Work to be completed: This exercise asks for every record to be output again exactly.

Start of Records

   1 F= -.22858096E+04 E0= -.22858096E+04  d E =-.211513E-14  mag=     0.0000

       N       E                     dE             d eps       ncg     rms          rms(c)
...
DAV:   3    -0.228580833551E+04    0.28709E-01   -0.16524E-01  2236   0.918E-01    0.889E-01
DAV:   4    -0.228581118566E+04   -0.28502E-02   -0.73153E-02  2144   0.492E-01    0.487E-01
DAV:   5    -0.228580994672E+04    0.12389E-02   -0.25327E-02  2304   0.288E-01    0.210E-01
DAV:   6    -0.228580971765E+04    0.22907E-03   -0.41466E-03  1920   0.134E-01    0.141E-01
DAV:   7    -0.228580963759E+04    0.80063E-04   -0.26317E-03  1616   0.851E-02    0.801E-02
DAV:   8    -0.228580957506E+04    0.62533E-04   -0.51874E-04  1264   0.455E-02
   1 F= -.22858096E+04 E0= -.22858096E+04  d E =-.211513E-14  mag=     0.0000

  free  energy   TOTEN  =     -2285.80957506 eV
  energy  without entropy=    -2285.80957506  energy(sigma->0) =    -2285.80957506
```

It has 1 hole more than the nominal charges would give. It started from the perfect crystal's positions, with the bonds round one or two ions bent to hold the extra charge, slightly shaken. In 13 steps F fell by 0.70 eV, E0 ended at −2285.8096 eV, and the largest force ended at 0.035 eV/Å. The cell's moment is 0.00 μB. The relaxation and the second sampling of k took 118 min of wall time on 16 CPU cores.

Its atoms are O 1 to 36, Na 37 to 49, K 50 to 63, Ag 64 to 77, Hg 78 to 94 and Tl 95 to 108. These are the relaxed atoms nearest to the defect, and any others that moved far or hold much spin, with the moments that VASP found in their spheres.

| Atom | From the defect (Å) | Offset x, y, z (Å) | Moved (Å) | Moment (μB) |
|---|---|---|---|---|
| Hg78 (the defect's) | 0.00 | 0.00 0.00 0.00 | 0.54 | 0.00 |
| O14 | 2.32 | 0.37 −1.51 −1.72 | 0.14 | 0.00 |
| O7 | 2.33 | −1.48 −1.29 1.25 | 0.20 | 0.00 |
| O30 | 2.37 | −2.11 0.98 −0.47 | 0.15 | 0.00 |
| Tl99 | 2.71 | 2.06 1.66 0.59 | 0.23 | 0.00 |
| Ag66 | 3.27 | 2.19 −2.31 −0.76 | 0.12 | 0.00 |
| Na41 | 3.28 | −2.55 0.78 1.91 | 0.05 | 0.00 |
| Ag67 | 3.31 | 1.17 −0.05 −3.09 | 0.10 | 0.00 |
| K58 | 3.36 | 0.24 −0.38 3.33 | 0.09 | 0.00 |
| Hg80 | 3.41 | −1.64 2.23 −1.99 | 0.08 | 0.00 |
| Hg86 | 3.42 | −1.59 −3.03 0.09 | 0.11 | 0.00 |
| Hg84 | 3.55 | −1.92 −0.80 −2.88 | 0.07 | 0.00 |
| Hg87 | 3.81 | −0.63 2.88 2.42 | 0.08 | 0.00 |
| O19 | 3.87 | 1.29 2.41 2.74 | 0.13 | 0.00 |

VASP's levels round the last filled one were these, in eV. The second spin's were the same.

```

End of Records

Solution for this problem:
   1 F= -.22858096E+04 E0= -.22858096E+04  d E =-.211513E-14  mag=     0.0000

       N       E                     dE             d eps       ncg     rms          rms(c)
...
DAV:   3    -0.228580833551E+04    0.28709E-01   -0.16524E-01  2236   0.918E-01    0.889E-01
DAV:   4    -0.228581118566E+04   -0.28502E-02   -0.73153E-02  2144   0.492E-01    0.487E-01
DAV:   5    -0.228580994672E+04    0.12389E-02   -0.25327E-02  2304   0.288E-01    0.210E-01
DAV:   6    -0.228580971765E+04    0.22907E-03   -0.41466E-03  1920   0.134E-01    0.141E-01
DAV:   7    -0.228580963759E+04    0.80063E-04   -0.26317E-03  1616   0.851E-02    0.801E-02
DAV:   8    -0.228580957506E+04    0.62533E-04   -0.51874E-04  1264   0.455E-02
   1 F= -.22858096E+04 E0= -.22858096E+04  d E =-.211513E-14  mag=     0.0000

  free  energy   TOTEN  =     -2285.80957506 eV
  energy  without entropy=    -2285.80957506  energy(sigma->0) =    -2285.80957506
```

It has 1 hole more than the nominal charges would give. It started from the perfect crystal's positions, with the bonds round one or two ions bent to hold the extra charge, slightly shaken. In 13 steps F fell by 0.70 eV, E0 ended at −2285.8096 eV, and the largest force ended at 0.035 eV/Å. The cell's moment is 0.00 μB. The relaxation and the second sampling of k took 118 min of wall time on 16 CPU cores.

Its atoms are O 1 to 36, Na 37 to 49, K 50 to 63, Ag 64 to 77, Hg 78 to 94 and Tl 95 to 108. These are the relaxed atoms nearest to the defect, and any others that moved far or hold much spin, with the moments that VASP found in their spheres.

| Atom | From the defect (Å) | Offset x, y, z (Å) | Moved (Å) | Moment (μB) |
|---|---|---|---|---|
| Hg78 (the defect's) | 0.00 | 0.00 0.00 0.00 | 0.54 | 0.00 |
| O14 | 2.32 | 0.37 −1.51 −1.72 | 0.14 | 0.00 |
| O7 | 2.33 | −1.48 −1.29 1.25 | 0.20 | 0.00 |
| O30 | 2.37 | −2.11 0.98 −0.47 | 0.15 | 0.00 |
| Tl99 | 2.71 | 2.06 1.66 0.59 | 0.23 | 0.00 |
| Ag66 | 3.27 | 2.19 −2.31 −0.76 | 0.12 | 0.00 |
| Na41 | 3.28 | −2.55 0.78 1.91 | 0.05 | 0.00 |
| Ag67 | 3.31 | 1.17 −0.05 −3.09 | 0.10 | 0.00 |
| K58 | 3.36 | 0.24 −0.38 3.33 | 0.09 | 0.00 |
| Hg80 | 3.41 | −1.64 2.23 −1.99 | 0.08 | 0.00 |
| Hg86 | 3.42 | −1.59 −3.03 0.09 | 0.11 | 0.00 |
| Hg84 | 3.55 | −1.92 −0.80 −2.88 | 0.07 | 0.00 |
| Hg87 | 3.81 | −0.63 2.88 2.42 | 0.08 | 0.00 |
| O19 | 3.87 | 1.29 2.41 2.74 | 0.13 | 0.00 |

VASP's levels round the last filled one were these, in eV. The second spin's were the same.

```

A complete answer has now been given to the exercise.